**WORK TASK:** Copy the listing exactly. Omit nothing.

**SOURCE MATERIAL:**
First-principles data

* orthorhombic In1 Pd4 (space group Imma, #74): r2SCAN meta-GGA density 11.23 g/cm3, average nearest-neighbor distance 2.666 angstrom, length of lattice vector a 4.332 angstrom, lattice parameter b 5.454 angstrom, c 13.53 angstrom, Pd-site bond distance averaged over the first neighbor shell 2.831 angstrom
* cubic Ga (space group Pa-3, #205): DFT (PBEsol) density 6.397 g/cm3, average nearest-neighbor distance 2.796 angstrom, length of lattice vector a 5.251 angstrom, average Ga-site bond length (7 nearest neighbors) 2.808 angstrom [measured: Ga (orthorhombic, Cmce): density = 5.9 g/cm³ (293 K)]
* orthorhombic S1 Se2 Te3 Zn6 (space group Amm2, #38): HSE06 hybrid DFT density 5.253 g/cm3, average nearest-neighbor distance 2.491 angstrom, length of lattice vector a 12.50 angstrom, lattice parameter b 8.331 angstrom, c 11.72 angstrom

**EXPECTED ANSWER:**
First-principles data

* orthorhombic In1 Pd4 (space group Imma, #74): r2SCAN meta-GGA density 11.23 g/cm3, average nearest-neighbor distance 2.666 angstrom, length of lattice vector a 4.332 angstrom, lattice parameter b 5.454 angstrom, c 13.53 angstrom, Pd-site bond distance averaged over the first neighbor shell 2.831 angstrom
* cubic Ga (space group Pa-3, #205): DFT (PBEsol) density 6.397 g/cm3, average nearest-neighbor distance 2.796 angstrom, length of lattice vector a 5.251 angstrom, average Ga-site bond length (7 nearest neighbors) 2.808 angstrom [measured: Ga (orthorhombic, Cmce): density = 5.9 g/cm³ (293 K)]
* orthorhombic S1 Se2 Te3 Zn6 (space group Amm2, #38): HSE06 hybrid DFT density 5.253 g/cm3, average nearest-neighbor distance 2.491 angstrom, length of lattice vector a 12.50 angstrom, lattice parameter b 8.331 angstrom, c 11.72 angstrom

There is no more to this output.